Brief
The required result is each line of the entries below containing the string "first".

Saved data entries
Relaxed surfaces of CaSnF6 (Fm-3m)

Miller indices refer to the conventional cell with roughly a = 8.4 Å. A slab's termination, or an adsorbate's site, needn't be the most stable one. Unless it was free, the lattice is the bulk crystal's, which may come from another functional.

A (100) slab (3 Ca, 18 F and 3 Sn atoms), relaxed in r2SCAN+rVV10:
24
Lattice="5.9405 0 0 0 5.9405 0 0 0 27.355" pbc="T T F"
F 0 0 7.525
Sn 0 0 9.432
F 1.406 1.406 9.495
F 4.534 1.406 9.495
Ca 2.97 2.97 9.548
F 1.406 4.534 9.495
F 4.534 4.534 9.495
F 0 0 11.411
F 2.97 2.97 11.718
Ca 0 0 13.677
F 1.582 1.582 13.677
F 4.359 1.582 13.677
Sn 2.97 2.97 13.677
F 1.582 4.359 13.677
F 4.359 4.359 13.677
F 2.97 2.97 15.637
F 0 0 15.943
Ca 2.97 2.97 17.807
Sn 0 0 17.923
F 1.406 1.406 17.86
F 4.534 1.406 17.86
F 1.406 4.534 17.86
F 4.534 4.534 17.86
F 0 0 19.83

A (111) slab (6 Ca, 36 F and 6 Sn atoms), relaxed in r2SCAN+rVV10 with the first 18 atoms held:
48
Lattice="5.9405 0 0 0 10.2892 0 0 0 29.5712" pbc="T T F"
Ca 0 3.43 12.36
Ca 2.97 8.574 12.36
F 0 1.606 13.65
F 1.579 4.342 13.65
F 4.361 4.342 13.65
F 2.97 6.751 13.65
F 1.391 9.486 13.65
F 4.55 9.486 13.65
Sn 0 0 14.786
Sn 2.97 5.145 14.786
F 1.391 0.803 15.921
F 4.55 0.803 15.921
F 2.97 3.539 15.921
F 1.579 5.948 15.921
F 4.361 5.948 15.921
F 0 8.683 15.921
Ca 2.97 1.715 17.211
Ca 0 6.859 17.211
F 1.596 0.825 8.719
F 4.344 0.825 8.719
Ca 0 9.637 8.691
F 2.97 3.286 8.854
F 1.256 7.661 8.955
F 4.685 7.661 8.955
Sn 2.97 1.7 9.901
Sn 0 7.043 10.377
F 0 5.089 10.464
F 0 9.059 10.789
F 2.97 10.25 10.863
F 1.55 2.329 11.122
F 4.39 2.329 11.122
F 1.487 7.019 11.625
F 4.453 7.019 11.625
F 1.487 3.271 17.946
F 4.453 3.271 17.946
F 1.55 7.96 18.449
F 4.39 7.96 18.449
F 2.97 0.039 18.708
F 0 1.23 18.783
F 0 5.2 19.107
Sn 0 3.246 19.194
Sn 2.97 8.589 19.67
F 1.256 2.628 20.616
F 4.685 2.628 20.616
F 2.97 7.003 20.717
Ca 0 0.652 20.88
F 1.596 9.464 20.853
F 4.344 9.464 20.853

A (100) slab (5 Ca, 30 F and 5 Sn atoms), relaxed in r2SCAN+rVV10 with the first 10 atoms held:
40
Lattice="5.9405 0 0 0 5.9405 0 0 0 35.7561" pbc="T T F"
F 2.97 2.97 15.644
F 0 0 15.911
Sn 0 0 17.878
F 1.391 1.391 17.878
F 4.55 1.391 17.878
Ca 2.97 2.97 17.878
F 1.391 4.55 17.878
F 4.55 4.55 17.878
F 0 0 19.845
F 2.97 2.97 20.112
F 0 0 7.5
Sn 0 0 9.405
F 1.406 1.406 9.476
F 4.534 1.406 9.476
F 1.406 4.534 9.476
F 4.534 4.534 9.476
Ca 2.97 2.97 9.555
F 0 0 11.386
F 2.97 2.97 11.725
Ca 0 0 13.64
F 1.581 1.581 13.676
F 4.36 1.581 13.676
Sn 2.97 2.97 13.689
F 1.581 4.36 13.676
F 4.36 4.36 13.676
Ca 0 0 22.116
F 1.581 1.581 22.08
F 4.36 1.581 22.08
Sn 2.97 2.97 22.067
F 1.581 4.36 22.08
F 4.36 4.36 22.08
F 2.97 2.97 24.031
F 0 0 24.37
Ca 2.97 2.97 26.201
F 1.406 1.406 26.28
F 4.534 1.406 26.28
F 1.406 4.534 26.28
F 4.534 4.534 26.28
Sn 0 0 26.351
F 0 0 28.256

Solution to the exercise
A (111) slab (6 Ca, 36 F and 6 Sn atoms), relaxed in r2SCAN+rVV10 with the first 18 atoms held:
A (100) slab (5 Ca, 30 F and 5 Sn atoms), relaxed in r2SCAN+rVV10 with the first 10 atoms held:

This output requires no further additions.